■ Problem statement:
The lines wanted run from the first one below through the one with "With vdW-DF3-opt2, we". Return them exactly.

[Start of Attachment]

DFT results

Ti2TaSn (space group P42/mmc), -2% biaxial strain in the (001) plane by SevenNet-l3i5 (machine-learned potential) => average volume per atom 17.9 Å3/atom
Simulation summary

Calculations on the (11-20) surface plane of hexagonal HfAgZn (No. 187) (6.8 Å thick layer) with PET-MAD-S 1.6 (machine-learned potential) yield a surface energy of 1.68 J/m².

With vdW-DF3-opt2, we obtain for cobalt substituting for ruthenium (Co_Ru) in tetragonal ScRuAl5 (No. 123) (sublattice concentration 1/4) a density of states within about 0.4 eV of the Fermi level of 0.365 states/eV per atom.

Calculations on the (100) surface plane of tetragonal ordered Ga0.2Al0.8N (No. 82) (10.4 Å thick layer) with rSCAN (remark: doubtful: it includes the strain energy of another functional's geometry) yield a surface energy of 4.37 J/m².

Calculations on lutetium substituting for scandium (Lu_Sc) (8-fold site) in tetragonal Sc3PtNi2 (No. 123) (sublattice concentration 1/12) with mBEEF yield a density of states within about 0.4 eV of the Fermi level of 0.619 states/eV per atom.

With DFT (PBEsol), we obtain for the (110) surface of ThAu2In (Fm-3m) (7.5 Å film) (remark: doubtful) a density of states within about 0.2 eV of the Fermi level of 0.698 states/eV per atom.

Calculations on tetragonal Cs3CoCl5 (No. 140) with r2SCAN meta-GGA yield a largest spin moment on one atom of 2.541 μB. Measurements on it find an ordered moment of 3.2 μB (tetragonal, for Co, neutron diffraction).

Calculations on selenium substituting for molybdenum (Se_Mo) in cubic perovskite BaMoO3 (sublattice concentration 1/8) with HSE06 hybrid DFT (remark: doubtful: the cell's symmetry or starting geometry may have kept it from a lower structure) yield a substitution energy of 5.92 eV.

Calculations on gallium substituting for aluminum (Ga_Al) in tetragonal FeCu2Al4 (No. 139) (sublattice concentration 1/20) with r2SCAN meta-GGA yield a substitution energy of 0.29 eV.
Compound & Symmetry & System & Method & Remark & Result \\
\hline
InGaSb2 & P3m1 & - & sX-LDA & - & atomic volume 31 Å³/atom \\
Ba$_{2}$SrCaO$_{4}$ & P2/m & - & revTPSS & doubtful: it includes the strain energy of another functional's geometry & ΔE$_{f}$ -2.7 eV atom⁻¹ \\
SrMgS$_{2}$O$_{8}$ & R-3 & - & LDA & doubtful: it includes the strain energy of another functional's geometry & ΔE$_{f}$ -2.5 eV atom⁻¹ \\
TiW2CN2 & P3m1 & - & GGA-PBEsol & - & B$_{0}$ 349 GPa \\
B$_{3}$P$_{2}$Sb & Imm2 & under uniaxial strain of +3.6% in the [100] direction & GGA-PBEsol & - & longest B–X distance (X = first-shell neighbor) 2.218 Å; mean transverse normal strain -0.475 % \\
In$_{4}$GaSb$_{5}$ & Imm2 & (001) biaxial strain, ε = +2.4% & GGA-PBEsol & - & energy relative to the unstrained structure 6.803 meV atom⁻¹; mean biaxial stress (tension positive) 1.351 GPa \\
In$_{2}$GaAlSe$_{4}$ & C2 & - & evGW0@r2SCAN & - & calculated energy gap 2.2 eV \\
L12 Pt$_{3}$In & - & under uniaxial strain of +1.2% in the [001] direction & PET-OMat-S (machine-learned potential) & without LO-TO splitting & maximum zone-center phonon frequency (no LO-TO splitting) 175 cm⁻¹ \\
Simulation summary

Calculations on zircon-type hafnium silicate ((001) plane strained biaxially by +3%) with DSH yield a theoretical smallest valence-to-conduction band gap at the same k-point of 8.706 eV.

Simulation summary

Crystal	Symmetry	System	Method	Remark	Result	experimental value
SnHg2Cl6	R-3, No. 148	-	r2SCAN+rVV10	-	calculated band gap Eg 3.0 eV	-
TcNbTe	F-43m, No. 216	element: Te	PBEsol, harmonic	-	minimum PBEsol ω_opt at Γ (< 0 if imaginary) 177 cm-1; highest zone-centre vibrational frequency in PBEsol neglecting LO–TO splitting 228 cm-1; lowest cell-doubling zone-boundary phonon frequency from PBEsol (imaginary frequencies given as negative) 103 cm-1; PBEsol frequency of the most unstable phonon mode (negative, or 0 if no mode is unstable) 0 cm-1; maximum phonon frequency (PBEsol) 269 cm-1; PBEsol mean phonon frequency ⟨ω⟩ 180 cm-1	-
Li3SbS4	Pmn21, No. 31	-	r2SCAN	-	electronic part of the relative permittivity (εel) 4.12; lowest zone-centre optical mode frequency 59 cm-1; highest zone-centre vibrational frequency including the LO shift 438 cm-1; mean wavenumber of the polar vibrational modes 304 cm-1	-
KSbS2	C2/c, No. 15	-	an independent-particle absorption spectrum (r2SCAN, shifted to HSE06's gap)	-	independent-particle electronic dielectric constant 5.59; Δn(ω→0) in the IPA 0.563; index of refraction n(λ → ∞) at the independent-particle level 2.37; polarization-dependent absorption edge shift 0.53 eV; calculated absorption onset offset E_onset − Eg 0.19 eV	-
Ni2P	Fm-3m, No. 225	-	PBEsol	-	calculated density 7.07 g/cm^3; density of states at the Fermi level 0.78 per eV per atom	Ni2P (P-62m): density = 7.33 g/cm³ (300 K)
ZnMgSrTe	F-43m, No. 216	-	r2SCAN+rVV10	-	formation energy per atom -0.4 eV/atom	-
CdCaLi	Pnma, No. 62	-	r2SCAN	-	spectral bandwidth of optical hyperbolicity 0.00 eV; CIELAB chroma 2; color coordinate L* 92; CIE a* -1; yellowness (b*) 2; smallest principal value of ħω_p 3.82 eV	-
Ba3Sc2O5Te	P4/mmm	-	r2SCAN	or more	mh* along the heaviest direction 50 m₀	-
{"compound": "rock-salt ZrC", "space_group": "Fm-3m", "system": "-1.5% biaxial strain in the (110) plane", "method": "DFT-PBEsol", "lowest optical-branch frequency at the BZ center (negative for an imaginary mode) [cm^-1]": 437.5}
{"compound": "tetragonal LaTi2InC", "space_group": "P4/mmm", "system": "lattice parameters set to LaTi2AlC values", "method": "hybrid DFT (HSE06)", "remark": "doubtful", "lowest optical-branch frequency at the BZ center (negative for an imaginary mode) [cm^-1]": -53.36}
Computed values

Compound & Symmetry & System & Method & Remark & Result \\
\hline
MgMn$_{2}$O$_{4}$ & #88 & - & DFT-LDA & not the ground state & maximum spin magnetic moment on a single atom 3.859 μ_B \\
CoPtAl2 & P2/m & - & DFT (PBEsol) & - & formation enthalpy -0.77 eV atom⁻¹ \\
YInO$_{3}$ & #155 & - & DFT (PBEsol) & - & Hill shear modulus 59.53 GPa; E$_{VRH}$ 158.5 GPa; single-crystal elastic constant C11 261.1 GPa; single-crystal elastic constant C12 137.6 GPa; single-crystal elastic constant C13 110.6 GPa \\
YLuTa$_{2}$O$_{8}$ & #5 & +2% uniaxial strain along [010] & DFT (PBEsol) & - & average electron effective mass 1.43 m₀ \\
Mn4N & Pm-3m & +2.4% biaxial strain in the (111) plane, other dimensions held & DFT (PBE) & doubtful: it includes the strain energy of another functional's geometry & strain energy -15.69 meV/atom \\
SrPbSe2 & R-3m & - & DFT (PBEsol) & without LO-TO splitting & maximum zone-center phonon frequency (no LO-TO splitting) 146 cm^-1 \\
FeCo$_{2}$O$_{4}$ & #227 & - & DFT (PBE) & - & computed band gap 0.00 eV \\
YScN$_{2}$ & #123 & - & PET-OMat-S (machine-learned potential) & without LO-TO splitting & maximum zone-center phonon frequency (no LO-TO splitting) 508 cm^-1 \\
ZnGeN$_{2}$ & #187 & on the lattice of ZnSiN2 & LDA (VWN) & - & average DOS within approximately ±0.2 eV of the Fermi level 0.277 states/eV per atom; avg. Fermi velocity v$_{F}$ 4.416 10⁵ m/s \\
3C-GeC & - & -0.75% biaxial strain in the (110) plane & DFT (PBEsol) & - & ρ$_{calc}$ 5.988 g/cc; nearest-neighbor distance averaged over all atoms 1.964 angstrom; shortest bond length from Ge to its first coordination sphere 1.964 angstrom; maximum first-shell bond length around germanium 1.972 angstrom; ε$_{⊥}$ (normal to the (110) plane) 0.268 % \\
Al4Sb2AsP & P-42m & - & DFT-LDA & - & hole conductivity effective mass (directional harmonic mean) 0.187 m₀ \\
Ta$_{2}$WMoS$_{8}$ & #8 & +1.6% biaxial strain in the (001) plane & PBE+D3(BJ) & - & computed band gap 0.00 eV \\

compound, space group, system, theory, E_f [eV atom⁻¹], measured
Ca9CdO10, "Cmmm, No. 65", -, DFT-r2SCAN, -3.03, -
LiAlC, "P42/mmc, No. 131", nonmagnetic calculation, DFT-r2SCAN, -0.02, -
Zr10C5As6, "R-3m, No. 166", -, DFT-r2SCAN, -1.04, -
Ca8Zn2Zr3O16, "C2/m, No. 12", -, DFT-r2SCAN, -3.04, -
Zn3N2, "Pnma, No. 62", -, DFT-r2SCAN, 0.21, Zn3N2 (Ia-3): formation enthalpy = -5.4 kcal/mol (298.15 K)
La4Bi2MgO4, "I4/mmm, No. 139", -, DFT-r2SCAN, -2.67, -
CaTa2O4, "Cmcm, No. 63", -, DFT-r2SCAN, -2.58, -
Sc3GaB4, "P-6m2, No. 187", -, DFT-r2SCAN, -0.78, -
Cs4Ca4La10Te15, "P-3m1, No. 164", -, r2SCAN+rVV10, -1.67, -
MgSnF6, P-31c, -, r2SCAN+rVV10, -3.21, -
ordered Rb0.5Na0.25Li0.25CaI3, "C2/m, No. 12", -, r2SCAN+rVV10, -1.72, -
Pr3Si2, "R-3, No. 148", -, DFT-PBEsol, -0.58, -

{"formula": "Fe2Ga2O5", "sg": "P-3m1, #164", "case": "spins antiparallel between neighbouring (11-20) planes", "xc": "r2SCAN+rVV10", "density [g/cc]": 5.608, "mean nearest-neighbour (NN) spacing [Å]": 1.927}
an O vacancy with 2 N in place of 2 O beside it near the interface of amorphous HfO2 on amorphous In2O3, 2.4 Å into the amorphous In2O3 from interface 1 / r2SCAN meta-GGA (remark: one site in one model; the glass itself may hold the carrier; the same calculation in HSE06 missed its lab check) / ε(+3/+1) − E_VBM, a-In2O3: 0.54 eV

[End of Attachment]

■ Task solution:
DFT results

Ti2TaSn (space group P42/mmc), -2% biaxial strain in the (001) plane by SevenNet-l3i5 (machine-learned potential) => average volume per atom 17.9 Å3/atom
Simulation summary

Calculations on the (11-20) surface plane of hexagonal HfAgZn (No. 187) (6.8 Å thick layer) with PET-MAD-S 1.6 (machine-learned potential) yield a surface energy of 1.68 J/m².

With vdW-DF3-opt2, we obtain for cobalt substituting for ruthenium (Co_Ru) in tetragonal ScRuAl5 (No. 123) (sublattice concentration 1/4) a density of states within about 0.4 eV of the Fermi level of 0.365 states/eV per atom.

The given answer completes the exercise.